▸ PROMPT:
Give again, word for word, every line in the entries below from the line with "an ML model" up to and including the line with "ML-DFT (r2SCAN) predicts that Al3PdRhCuHf3", and no other line.
====== SOURCE MATERIAL ======
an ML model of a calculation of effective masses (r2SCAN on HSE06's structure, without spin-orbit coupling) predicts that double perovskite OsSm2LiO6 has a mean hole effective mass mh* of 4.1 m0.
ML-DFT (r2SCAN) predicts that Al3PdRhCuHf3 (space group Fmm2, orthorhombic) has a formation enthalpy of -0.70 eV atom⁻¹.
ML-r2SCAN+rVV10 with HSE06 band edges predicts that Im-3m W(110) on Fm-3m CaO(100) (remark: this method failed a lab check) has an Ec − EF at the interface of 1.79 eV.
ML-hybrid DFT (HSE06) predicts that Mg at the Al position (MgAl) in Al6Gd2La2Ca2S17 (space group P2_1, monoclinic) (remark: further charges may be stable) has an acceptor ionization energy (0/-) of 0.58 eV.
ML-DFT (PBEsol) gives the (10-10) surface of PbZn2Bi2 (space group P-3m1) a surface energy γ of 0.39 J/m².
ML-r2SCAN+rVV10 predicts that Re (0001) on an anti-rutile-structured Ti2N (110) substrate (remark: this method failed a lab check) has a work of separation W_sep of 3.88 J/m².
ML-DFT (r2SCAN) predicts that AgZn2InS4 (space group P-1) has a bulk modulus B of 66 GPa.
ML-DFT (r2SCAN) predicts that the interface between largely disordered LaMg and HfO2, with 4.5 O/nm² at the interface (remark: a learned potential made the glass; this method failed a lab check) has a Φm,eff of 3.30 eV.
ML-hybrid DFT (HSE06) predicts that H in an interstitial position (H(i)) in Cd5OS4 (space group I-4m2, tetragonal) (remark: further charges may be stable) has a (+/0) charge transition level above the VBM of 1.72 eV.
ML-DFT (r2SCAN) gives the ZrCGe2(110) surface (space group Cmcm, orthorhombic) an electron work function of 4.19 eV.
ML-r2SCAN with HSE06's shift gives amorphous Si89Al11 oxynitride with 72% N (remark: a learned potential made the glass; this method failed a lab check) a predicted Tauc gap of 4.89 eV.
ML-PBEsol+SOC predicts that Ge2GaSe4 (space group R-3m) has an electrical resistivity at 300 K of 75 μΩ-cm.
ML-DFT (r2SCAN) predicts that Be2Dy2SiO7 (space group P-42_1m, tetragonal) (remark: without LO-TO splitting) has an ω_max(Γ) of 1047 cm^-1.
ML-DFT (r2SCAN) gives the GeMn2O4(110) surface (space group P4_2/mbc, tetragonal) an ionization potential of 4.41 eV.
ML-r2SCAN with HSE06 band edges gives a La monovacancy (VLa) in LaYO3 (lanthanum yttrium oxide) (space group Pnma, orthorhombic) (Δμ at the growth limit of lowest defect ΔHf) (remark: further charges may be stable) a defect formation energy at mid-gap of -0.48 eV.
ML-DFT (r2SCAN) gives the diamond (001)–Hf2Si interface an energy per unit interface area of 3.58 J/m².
======
====== SOURCE MATERIAL ======
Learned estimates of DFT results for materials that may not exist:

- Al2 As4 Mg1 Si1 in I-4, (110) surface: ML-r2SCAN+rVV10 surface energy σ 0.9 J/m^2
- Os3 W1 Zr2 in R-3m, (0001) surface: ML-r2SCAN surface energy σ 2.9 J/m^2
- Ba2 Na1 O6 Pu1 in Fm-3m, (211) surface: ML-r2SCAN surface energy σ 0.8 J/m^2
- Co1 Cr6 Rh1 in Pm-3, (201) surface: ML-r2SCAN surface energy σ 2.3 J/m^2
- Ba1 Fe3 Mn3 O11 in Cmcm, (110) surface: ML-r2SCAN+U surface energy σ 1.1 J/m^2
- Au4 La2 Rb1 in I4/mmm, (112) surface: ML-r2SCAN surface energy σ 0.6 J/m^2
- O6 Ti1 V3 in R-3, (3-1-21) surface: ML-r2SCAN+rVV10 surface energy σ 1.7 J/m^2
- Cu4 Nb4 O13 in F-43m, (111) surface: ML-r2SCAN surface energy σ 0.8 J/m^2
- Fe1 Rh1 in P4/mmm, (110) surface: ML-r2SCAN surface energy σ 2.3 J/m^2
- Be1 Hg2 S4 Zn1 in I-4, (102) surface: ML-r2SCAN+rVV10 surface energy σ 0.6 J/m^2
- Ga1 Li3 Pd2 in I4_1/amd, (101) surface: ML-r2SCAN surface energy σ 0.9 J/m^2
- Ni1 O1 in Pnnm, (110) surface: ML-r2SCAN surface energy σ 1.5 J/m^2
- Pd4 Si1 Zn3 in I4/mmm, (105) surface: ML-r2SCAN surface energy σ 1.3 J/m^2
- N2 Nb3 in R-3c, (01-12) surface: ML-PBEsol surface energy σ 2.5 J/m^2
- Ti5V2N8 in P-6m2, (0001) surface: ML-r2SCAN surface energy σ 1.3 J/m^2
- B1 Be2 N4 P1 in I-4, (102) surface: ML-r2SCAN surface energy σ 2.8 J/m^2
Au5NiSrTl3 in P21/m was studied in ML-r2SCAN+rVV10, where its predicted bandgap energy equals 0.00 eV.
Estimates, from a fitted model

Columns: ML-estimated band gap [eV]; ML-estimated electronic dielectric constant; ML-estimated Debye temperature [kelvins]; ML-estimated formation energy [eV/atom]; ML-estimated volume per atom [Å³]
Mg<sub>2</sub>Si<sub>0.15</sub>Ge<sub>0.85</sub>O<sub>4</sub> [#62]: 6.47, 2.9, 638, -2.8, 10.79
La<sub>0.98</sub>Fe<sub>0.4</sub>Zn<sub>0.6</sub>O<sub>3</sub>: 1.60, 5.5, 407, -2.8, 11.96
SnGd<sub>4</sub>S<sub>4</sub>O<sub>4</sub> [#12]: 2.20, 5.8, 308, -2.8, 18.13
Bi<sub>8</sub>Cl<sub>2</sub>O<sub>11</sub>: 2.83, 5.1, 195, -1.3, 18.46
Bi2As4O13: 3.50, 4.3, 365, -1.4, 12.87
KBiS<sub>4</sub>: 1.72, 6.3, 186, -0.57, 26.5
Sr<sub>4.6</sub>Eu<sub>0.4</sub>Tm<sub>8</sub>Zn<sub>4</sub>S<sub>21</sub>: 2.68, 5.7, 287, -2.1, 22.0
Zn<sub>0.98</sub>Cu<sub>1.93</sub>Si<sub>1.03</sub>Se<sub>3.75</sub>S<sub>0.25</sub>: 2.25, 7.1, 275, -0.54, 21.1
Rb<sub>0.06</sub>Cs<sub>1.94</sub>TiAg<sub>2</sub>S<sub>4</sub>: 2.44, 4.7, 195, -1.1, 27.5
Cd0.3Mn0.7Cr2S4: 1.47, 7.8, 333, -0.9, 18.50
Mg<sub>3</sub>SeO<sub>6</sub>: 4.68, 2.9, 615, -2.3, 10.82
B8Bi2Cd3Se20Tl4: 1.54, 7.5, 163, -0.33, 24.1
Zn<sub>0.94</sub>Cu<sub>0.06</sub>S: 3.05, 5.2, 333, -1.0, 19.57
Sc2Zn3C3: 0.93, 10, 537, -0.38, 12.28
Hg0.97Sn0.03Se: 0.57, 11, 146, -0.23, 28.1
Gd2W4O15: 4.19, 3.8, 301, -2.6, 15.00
======
====== SOURCE MATERIAL ======
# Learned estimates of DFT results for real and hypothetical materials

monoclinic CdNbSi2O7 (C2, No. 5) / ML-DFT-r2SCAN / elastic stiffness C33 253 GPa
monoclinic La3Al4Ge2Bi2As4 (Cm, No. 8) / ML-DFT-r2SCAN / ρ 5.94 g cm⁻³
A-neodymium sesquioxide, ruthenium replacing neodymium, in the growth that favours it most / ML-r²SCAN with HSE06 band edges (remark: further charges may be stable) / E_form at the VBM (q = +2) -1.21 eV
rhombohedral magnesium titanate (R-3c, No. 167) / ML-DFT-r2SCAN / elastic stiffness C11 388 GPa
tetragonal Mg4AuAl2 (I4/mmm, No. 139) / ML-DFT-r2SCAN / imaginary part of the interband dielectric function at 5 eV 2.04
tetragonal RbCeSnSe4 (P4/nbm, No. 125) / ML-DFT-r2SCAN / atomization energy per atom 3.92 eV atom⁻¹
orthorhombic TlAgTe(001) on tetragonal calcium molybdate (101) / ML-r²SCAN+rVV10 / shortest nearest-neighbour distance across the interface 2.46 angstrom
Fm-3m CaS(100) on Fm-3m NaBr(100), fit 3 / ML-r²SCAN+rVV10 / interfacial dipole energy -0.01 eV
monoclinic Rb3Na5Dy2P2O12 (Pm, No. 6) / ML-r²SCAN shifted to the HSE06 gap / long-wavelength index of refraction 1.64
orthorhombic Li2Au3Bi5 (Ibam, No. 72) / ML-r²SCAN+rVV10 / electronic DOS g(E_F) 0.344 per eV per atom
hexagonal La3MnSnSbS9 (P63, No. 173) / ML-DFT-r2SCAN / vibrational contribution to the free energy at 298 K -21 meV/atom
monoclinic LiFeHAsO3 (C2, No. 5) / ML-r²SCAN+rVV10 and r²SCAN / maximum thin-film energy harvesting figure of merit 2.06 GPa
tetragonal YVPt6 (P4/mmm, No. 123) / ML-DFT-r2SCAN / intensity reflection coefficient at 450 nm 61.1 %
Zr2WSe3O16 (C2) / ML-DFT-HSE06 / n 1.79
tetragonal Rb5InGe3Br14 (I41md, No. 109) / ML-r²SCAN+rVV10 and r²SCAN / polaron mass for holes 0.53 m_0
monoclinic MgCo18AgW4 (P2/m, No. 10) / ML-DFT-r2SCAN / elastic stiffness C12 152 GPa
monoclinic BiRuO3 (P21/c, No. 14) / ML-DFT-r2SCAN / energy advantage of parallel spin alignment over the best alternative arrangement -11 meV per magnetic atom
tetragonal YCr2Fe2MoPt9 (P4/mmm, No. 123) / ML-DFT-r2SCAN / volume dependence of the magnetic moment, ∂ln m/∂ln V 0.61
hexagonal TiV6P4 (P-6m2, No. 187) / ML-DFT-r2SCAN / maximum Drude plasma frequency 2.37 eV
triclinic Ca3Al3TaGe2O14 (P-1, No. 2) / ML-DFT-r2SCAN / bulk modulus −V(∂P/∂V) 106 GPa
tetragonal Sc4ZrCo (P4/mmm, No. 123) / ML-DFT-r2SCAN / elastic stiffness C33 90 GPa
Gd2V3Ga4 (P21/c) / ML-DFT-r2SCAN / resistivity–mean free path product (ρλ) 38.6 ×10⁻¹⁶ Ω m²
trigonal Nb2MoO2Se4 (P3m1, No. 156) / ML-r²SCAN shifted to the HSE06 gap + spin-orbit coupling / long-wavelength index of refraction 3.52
======
▸ TASK OUTPUT:
an ML model of a calculation of effective masses (r2SCAN on HSE06's structure, without spin-orbit coupling) predicts that double perovskite OsSm2LiO6 has a mean hole effective mass mh* of 4.1 m0.
ML-DFT (r2SCAN) predicts that Al3PdRhCuHf3 (space group Fmm2, orthorhombic) has a formation enthalpy of -0.70 eV atom⁻¹.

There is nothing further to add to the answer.